▶ [Work item]
In the entries below, find the line containing "Mg1 S1 Se1 Zn1" and the line containing "Cd1 Ga2 N2 O4". Copy those two lines and everything between them exactly, and only that.

▶ [Available data]
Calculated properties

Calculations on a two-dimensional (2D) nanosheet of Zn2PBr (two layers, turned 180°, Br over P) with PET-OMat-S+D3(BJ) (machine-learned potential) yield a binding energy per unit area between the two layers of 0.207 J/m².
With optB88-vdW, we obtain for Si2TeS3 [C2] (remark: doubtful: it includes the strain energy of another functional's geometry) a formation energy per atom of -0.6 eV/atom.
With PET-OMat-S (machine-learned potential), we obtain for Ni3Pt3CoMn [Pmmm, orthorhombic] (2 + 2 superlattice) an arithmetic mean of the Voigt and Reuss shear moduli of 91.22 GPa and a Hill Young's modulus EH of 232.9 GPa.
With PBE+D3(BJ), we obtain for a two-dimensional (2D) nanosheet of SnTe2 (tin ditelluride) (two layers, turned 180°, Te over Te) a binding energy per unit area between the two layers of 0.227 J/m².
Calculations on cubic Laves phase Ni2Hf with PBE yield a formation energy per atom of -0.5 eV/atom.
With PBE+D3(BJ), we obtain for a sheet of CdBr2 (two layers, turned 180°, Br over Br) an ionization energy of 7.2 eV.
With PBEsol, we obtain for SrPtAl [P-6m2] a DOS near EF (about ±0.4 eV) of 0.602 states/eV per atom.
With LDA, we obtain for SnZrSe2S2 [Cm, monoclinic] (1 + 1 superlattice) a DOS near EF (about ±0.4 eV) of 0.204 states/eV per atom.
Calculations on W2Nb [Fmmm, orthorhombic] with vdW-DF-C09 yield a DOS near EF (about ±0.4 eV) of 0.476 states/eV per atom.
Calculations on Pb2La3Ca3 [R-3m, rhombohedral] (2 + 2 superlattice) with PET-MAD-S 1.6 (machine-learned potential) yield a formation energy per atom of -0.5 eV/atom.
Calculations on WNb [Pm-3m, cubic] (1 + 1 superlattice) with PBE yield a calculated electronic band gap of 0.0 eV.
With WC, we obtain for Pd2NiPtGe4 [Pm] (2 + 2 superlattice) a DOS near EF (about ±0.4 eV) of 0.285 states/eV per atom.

==

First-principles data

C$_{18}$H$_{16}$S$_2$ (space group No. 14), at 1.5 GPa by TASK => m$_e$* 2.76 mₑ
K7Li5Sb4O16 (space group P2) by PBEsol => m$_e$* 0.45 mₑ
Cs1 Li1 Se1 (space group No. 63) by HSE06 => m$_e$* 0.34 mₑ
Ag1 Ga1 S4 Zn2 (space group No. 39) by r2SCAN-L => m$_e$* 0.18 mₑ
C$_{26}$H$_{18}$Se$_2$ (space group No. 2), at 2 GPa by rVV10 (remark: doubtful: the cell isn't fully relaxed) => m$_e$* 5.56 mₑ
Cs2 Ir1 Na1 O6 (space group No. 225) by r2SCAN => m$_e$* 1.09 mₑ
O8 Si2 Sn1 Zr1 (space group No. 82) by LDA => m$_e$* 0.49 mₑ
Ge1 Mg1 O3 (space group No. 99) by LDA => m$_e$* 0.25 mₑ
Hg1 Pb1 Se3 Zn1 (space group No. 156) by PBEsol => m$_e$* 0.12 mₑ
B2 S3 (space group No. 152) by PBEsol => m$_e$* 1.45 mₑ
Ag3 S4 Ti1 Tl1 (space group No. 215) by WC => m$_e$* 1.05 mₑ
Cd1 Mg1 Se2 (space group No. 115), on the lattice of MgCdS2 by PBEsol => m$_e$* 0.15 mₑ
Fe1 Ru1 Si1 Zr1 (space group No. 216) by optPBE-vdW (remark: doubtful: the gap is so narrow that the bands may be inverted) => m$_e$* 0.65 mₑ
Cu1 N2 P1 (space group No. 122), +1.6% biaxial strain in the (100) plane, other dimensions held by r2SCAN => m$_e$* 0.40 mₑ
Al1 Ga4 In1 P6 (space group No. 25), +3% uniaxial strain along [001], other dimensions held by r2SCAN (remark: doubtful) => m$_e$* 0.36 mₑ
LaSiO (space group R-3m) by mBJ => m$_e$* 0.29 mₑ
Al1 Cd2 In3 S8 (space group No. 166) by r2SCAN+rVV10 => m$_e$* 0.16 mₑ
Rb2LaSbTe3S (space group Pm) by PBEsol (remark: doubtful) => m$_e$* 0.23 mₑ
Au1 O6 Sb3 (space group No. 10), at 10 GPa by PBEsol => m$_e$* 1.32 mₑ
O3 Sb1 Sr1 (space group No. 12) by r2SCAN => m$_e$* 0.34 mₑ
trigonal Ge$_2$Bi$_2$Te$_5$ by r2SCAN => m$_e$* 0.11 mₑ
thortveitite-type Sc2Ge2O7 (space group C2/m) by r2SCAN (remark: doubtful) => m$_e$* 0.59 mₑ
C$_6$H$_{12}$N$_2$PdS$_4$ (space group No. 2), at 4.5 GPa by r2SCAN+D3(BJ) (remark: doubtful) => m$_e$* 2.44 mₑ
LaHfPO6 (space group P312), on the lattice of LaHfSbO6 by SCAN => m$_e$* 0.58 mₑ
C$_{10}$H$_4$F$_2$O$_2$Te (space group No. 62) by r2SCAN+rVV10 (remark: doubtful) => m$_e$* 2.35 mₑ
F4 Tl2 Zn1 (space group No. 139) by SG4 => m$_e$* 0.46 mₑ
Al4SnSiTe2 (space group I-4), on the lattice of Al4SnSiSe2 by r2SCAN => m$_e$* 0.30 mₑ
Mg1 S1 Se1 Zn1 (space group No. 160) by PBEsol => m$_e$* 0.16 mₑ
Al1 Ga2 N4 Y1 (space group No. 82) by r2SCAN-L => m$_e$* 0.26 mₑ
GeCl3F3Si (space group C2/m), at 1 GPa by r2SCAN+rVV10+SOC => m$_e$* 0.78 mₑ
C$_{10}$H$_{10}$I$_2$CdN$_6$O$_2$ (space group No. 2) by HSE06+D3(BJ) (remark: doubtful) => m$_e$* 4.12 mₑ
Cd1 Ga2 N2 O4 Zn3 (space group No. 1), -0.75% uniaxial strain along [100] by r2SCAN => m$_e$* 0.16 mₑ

---

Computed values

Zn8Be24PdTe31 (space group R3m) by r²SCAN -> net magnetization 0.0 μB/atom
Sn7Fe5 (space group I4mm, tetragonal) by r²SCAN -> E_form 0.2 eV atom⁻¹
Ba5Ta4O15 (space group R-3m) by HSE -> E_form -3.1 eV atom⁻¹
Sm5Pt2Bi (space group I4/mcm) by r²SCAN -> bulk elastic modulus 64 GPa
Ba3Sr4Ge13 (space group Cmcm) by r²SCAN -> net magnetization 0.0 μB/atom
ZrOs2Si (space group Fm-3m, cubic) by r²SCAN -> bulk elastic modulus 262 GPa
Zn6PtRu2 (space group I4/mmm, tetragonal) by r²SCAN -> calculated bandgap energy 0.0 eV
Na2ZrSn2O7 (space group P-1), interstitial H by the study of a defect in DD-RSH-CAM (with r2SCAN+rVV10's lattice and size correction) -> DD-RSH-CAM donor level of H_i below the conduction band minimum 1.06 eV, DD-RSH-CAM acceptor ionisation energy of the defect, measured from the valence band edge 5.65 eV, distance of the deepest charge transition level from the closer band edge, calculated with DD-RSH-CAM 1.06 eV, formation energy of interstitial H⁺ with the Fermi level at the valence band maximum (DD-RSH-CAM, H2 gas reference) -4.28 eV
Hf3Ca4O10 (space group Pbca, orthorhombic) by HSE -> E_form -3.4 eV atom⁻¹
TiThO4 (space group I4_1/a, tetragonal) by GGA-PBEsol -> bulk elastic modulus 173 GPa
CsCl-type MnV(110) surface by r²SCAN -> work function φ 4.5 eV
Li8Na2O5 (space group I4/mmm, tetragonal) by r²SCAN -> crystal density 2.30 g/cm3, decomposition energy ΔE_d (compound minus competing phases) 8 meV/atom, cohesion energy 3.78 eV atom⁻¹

▶ [Answer to the problem]
Mg1 S1 Se1 Zn1 (space group No. 160) by PBEsol => m$_e$* 0.16 mₑ
Al1 Ga2 N4 Y1 (space group No. 82) by r2SCAN-L => m$_e$* 0.26 mₑ
GeCl3F3Si (space group C2/m), at 1 GPa by r2SCAN+rVV10+SOC => m$_e$* 0.78 mₑ
C$_{10}$H$_{10}$I$_2$CdN$_6$O$_2$ (space group No. 2) by HSE06+D3(BJ) (remark: doubtful) => m$_e$* 4.12 mₑ
Cd1 Ga2 N2 O4 Zn3 (space group No. 1), -0.75% uniaxial strain along [100] by r2SCAN => m$_e$* 0.16 mₑ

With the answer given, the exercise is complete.